*WORK TO BE COMPLETED:* The entries below hold a line with "compound & symmetry" and a line with "tetragonal SrMg6In2 &". Return those lines and all that lie between them, exactly and only.

Records contained in a dataset:
| compound | symmetry | system | functional | remark | result | experimental value |
|---|---|---|---|---|---|---|
| InBiPBr | - | sheet, under +2% of biaxial strain in its plane | DFT-HSE06 | - | calculated max. energy gap near E$_{F}$ 0.551 eV; calculated energy of the lowest unoccupied state relative to the highest occupied state 0.247 eV | - |
| Cd3SSeTe | P3m1 | Br-for-S substitution (Br_S) (site 2 of 2), 1-in-6 replacement | r²SCAN+rVV10 | - | calculated max. energy gap near E$_{F}$ 0.300 eV; calculated energy of the lowest unoccupied state relative to the highest occupied state 0.000 eV | - |
| kesterite Ag2ZnGeS4 | I-4 | In substituting for Ge, 1 in 4 | DFT (LDA) | - | calculated max. energy gap near E$_{F}$ 0.835 eV; calculated energy of the lowest unoccupied state relative to the highest occupied state 0.000 eV | undoped Ag2ZnGeS4 (tetragonal, I-42m): band gap 2.5 eV |
| WZ AlAs | - | neutral arsenic on the aluminum site (AsAl), 36 atoms per supercell | HSE06@PBE | - | calculated max. energy gap near E$_{F}$ 1.052 eV; calculated energy of the lowest unoccupied state relative to the highest occupied state 1.052 eV | undoped AlAs (F-43m): band gap 2.16 eV (298 K) |
| zinc-blende ScN | - | - | PBE0 | - | calculated max. energy gap near E$_{F}$ 4.369 eV; calculated energy of the lowest unoccupied state relative to the highest occupied state 4.369 eV | ScN (Fm-3m): band gap 0.9 eV |
| Pb$_{2}$HfZrO$_{6}$ | R3m, No. 160 | neutral hydrogen interstitial ($\mathrm{H_{i}}$), 30 atoms per supercell | revPBE | doubtful | calculated max. energy gap near E$_{F}$ 0.870 eV | - |
| zinc-blende AlP | - | lead substitutional on aluminum (PbAl), site fraction 1/16 | PBE0 | - | calculated max. energy gap near E$_{F}$ 1.833 eV; calculated energy of the lowest unoccupied state relative to the highest occupied state 0.000 eV | undoped AlP (F-43m): band gap 2.45 eV (300 K, indirect) |
| MgCdSSe | P3m1 | - | DFT-PBEsol | - | calculated max. energy gap near E$_{F}$ 1.625 eV; calculated energy of the lowest unoccupied state relative to the highest occupied state 1.625 eV | - |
First-principles data

* tetragonal titanium beryllide: r²SCAN+rVV10 density 2.33 g/cm³, energy above competing phases -2 meV/atom, cohesive energy 4.12 eV/atom, states at Fermi level 0.22 per eV per atom; vs measured: density = 2.25 g/cm³ (D2b)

Simulation summary

compound & symmetry & case & functional & result \\
\hline
rhombohedral CdZn4Se5 & R3m & -2.25% isotropic strain within the (0001) plane & Stillinger-Weber (force field) & frequency of the lowest Γ-point optical mode (negative values denote imaginary frequencies) 41.21 cm-1 \\
tetragonal SrMg6In2 & P4/mmm & - & vdW-DF3-opt2 & frequency of the lowest Γ-point optical mode (negative values denote imaginary frequencies) 59.50 cm-1 \\
orthorhombic Mg3HgS4 & Cmmm & strained +5.4% in shear between [100] and [010] & DFT-PBEsol & frequency of the lowest Γ-point optical mode (negative values denote imaginary frequencies) 14.06 cm-1 \\
rhombohedral Ag3AuTeSe & R3 & (0001)-plane biaxial strain: +1.6%, cell clamped out of plane & DFT-HSE06 & frequency of the lowest Γ-point optical mode (negative values denote imaginary frequencies) 41.42 cm-1 \\
orthorhombic calcium trisulfide & Aea2 & - & DFT-HSE06 & frequency of the lowest Γ-point optical mode (negative values denote imaginary frequencies) -53.77 cm-1 \\
ThTlInF6 & P-6 & +3% biaxial strain in the (0001) plane, other dimensions held & DFT-r2SCAN & frequency of the lowest Γ-point optical mode (negative values denote imaginary frequencies) -38.60 cm-1; mean high-frequency relative permittivity 3.203; long-wavelength refractive index n∞ averaged over polarisation directions 1.790 \\
hexagonal ScGa2 & P6/mmm & - & DFT-r2SCAN & frequency of the lowest Γ-point optical mode (negative values denote imaginary frequencies) 72.94 cm-1 \\
Cu2CdSiO4 & C2/m & - & PBE0 & frequency of the lowest Γ-point optical mode (negative values denote imaginary frequencies) 95.96 cm-1 \\
Mg2CaI6 & C2/m & - & rVV10 & frequency of the lowest Γ-point optical mode (negative values denote imaginary frequencies) 35.30 cm-1 \\
monoclinic MgB2SeS3 & Cm & - & DFT-PBEsol & frequency of the lowest Γ-point optical mode (negative values denote imaginary frequencies) 52.05 cm-1 \\
rhombohedral ScAl2Ga2N5 & R3m & - & DFT-PBEsol & frequency of the lowest Γ-point optical mode (negative values denote imaginary frequencies) 75.62 cm-1; mean high-frequency relative permittivity 5.751; long-wavelength refractive index n∞ averaged over polarisation directions 2.398; optical anisotropy Δn (ne − no) -0.066 \\
ilmenite-type zinc metasilicate & R-3 & -0.75% axial strain in the [1-100] direction & DFT-PBEsol & frequency of the lowest Γ-point optical mode (negative values denote imaginary frequencies) 141.7 cm-1 \\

DFT results

1. NbRu5Si4 (space group P4/mmm), (110) surface, 8.2 Å film: DFT (r2SCAN) work function 4.79 eV
2. BiBrMnSe₂(010) (space group Pnma), 8.0 Å thick layer: hybrid DFT (HSE06) (remark: not the ground state) ionization potential 5.95 eV
3. HfZrTa2Ge2 (space group I4mm), Nb substituting for Ta, 1 in 10: DFT (r2SCAN) substitution energy -0.18 eV
4. ordered Cd₀.₂₅Hg₀.₇₅Se₀.₇₅Te₀.₂₅ (space group R3m), neutral vacant Cd site, 32 atoms per supercell: hybrid DFT (HSE06) calculated widest gap near the Fermi level 0.380 eV, calculated gap between filled and empty levels 0.000 eV
5. SrPO3F (space group P21/c), (001) surface, 6.9 Å film: r2SCAN+D3(BJ)-ATM ionization potential 7.21 eV
6. arsenic(III) oxide (space group P2₁), isolated sheet, 2-layer: r2SCAN+D3(BJ) (remark: doubtful) ionization potential 6.21 eV
7. Al₃MoN₆Nb₂ (space group P3m1), neutral vacant Al site (site 3 of 3), 48 atoms per supercell: DFT (r2SCAN) mean outward shift of the defect site's first shell of neighbours 0.150 Å, largest shift of a host atom 0.349 Å
8. S₆Se₂Sn₃V (space group Cm), neutral Se on the Sn site (next to 4 S and 2 Se), 24-atom simulation cell, with respect to the elemental phases: DFT-PBEsol formation energy 1.45 eV
9. Se₄Ti₅ (space group I4/m), C at the Se position, site fraction 1/12: HISS density of states within about 0.4 eV of the Fermi level 0.434 states/eV per atom
10. Hg2Zn3Se4Te (space group Cm): PBE0 calculated widest gap near the Fermi level 1.343 eV, calculated gap between filled and empty levels 1.343 eV
11. 4H hexagonal silver(11-20), 7.2 Å thick layer: DFT-PBEsol (remark: doubtful) density of states within about 0.2 eV of the Fermi level 0.209 states/eV per atom
12. S₆SnTiZr (space group R3): rVV10 formation energy -1.15 eV per atom
13. Ag₂HgS₄Si (space group Pmn2₁): DFT-PBEsol formation energy -0.37 eV per atom
14. MgMn2O8, W substituting for Mn in a sheet, 1 in 6: DFT-PBEsol net spin moment of the cell 1 μB
15. HfNb₂S₈Ta (space group C2/m), isolated sheet, 2-layer: r2SCAN+D3(BJ) density of states within about 0.2 eV of the Fermi level 0.358 states/eV per atom
16. Al₅As₃GaSb₃ (space group Pm), neutral vacant As site (site 2 of 3), 24 atoms per supercell: DFT (LDA) (remark: doubtful: the moment doesn't fit the electron count, so bands are partly filled on this k-mesh) net spin moment of the cell 0.650 μB, largest spin moment on one atom 0.182 μB
17. ZrNbN (space group P4/nmm), (101) surface, 9.1 Å film: DFT (r2SCAN) density of states within about 0.2 eV of the Fermi level 0.772 states/eV per atom
18. Cs2AsBr5 (space group I4mm), neutral Br vacancy (site 2 of 2), 32-atom cell: DFT (r2SCAN) (remark: doubtful) largest spin moment on one atom 0.532 μB
19. AgAu₄Sn(010) (space group C2/m), 13.2 Å thick layer: DFT (r2SCAN) (remark: doubtful) density of states within about 0.2 eV of the Fermi level 0.231 states/eV per atom
20. CrGaSe₃ (space group P2₁/m): DFT (r2SCAN) hole mass (harmonic mean over directions) 0.613 m_e, largest spin moment on one atom 3.047 μB
21. IrMg₅Pt₄ (space group P4/mmm), neutral Mg on the Pt site (next to 8 Mg and 6 Pt), 40 atoms per supercell: HSE03 density of states within about 0.4 eV of the Fermi level 0.282 states/eV per atom
22. ordered W₀.₅Mo₀.₅SeTe (space group C2/m), isolated sheet, 1 layer thick: DFT (LDA) (remark: doubtful) ionization potential 5.65 eV
23. In₂LaYZn₂ (space group P-3m1): hybrid DFT (HSE06) density of states within about 0.2 eV of the Fermi level 0.437 states/eV per atom
24. double perovskite NbO₆ScSr₂(010) (space group P2₁/c), 11.4 Å thick layer: hybrid DFT (HSE06) electron affinity 2.27 eV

*TASK SOLUTION:*
compound & symmetry & case & functional & result \\
\hline
rhombohedral CdZn4Se5 & R3m & -2.25% isotropic strain within the (0001) plane & Stillinger-Weber (force field) & frequency of the lowest Γ-point optical mode (negative values denote imaginary frequencies) 41.21 cm-1 \\
tetragonal SrMg6In2 & P4/mmm & - & vdW-DF3-opt2 & frequency of the lowest Γ-point optical mode (negative values denote imaginary frequencies) 59.50 cm-1 \\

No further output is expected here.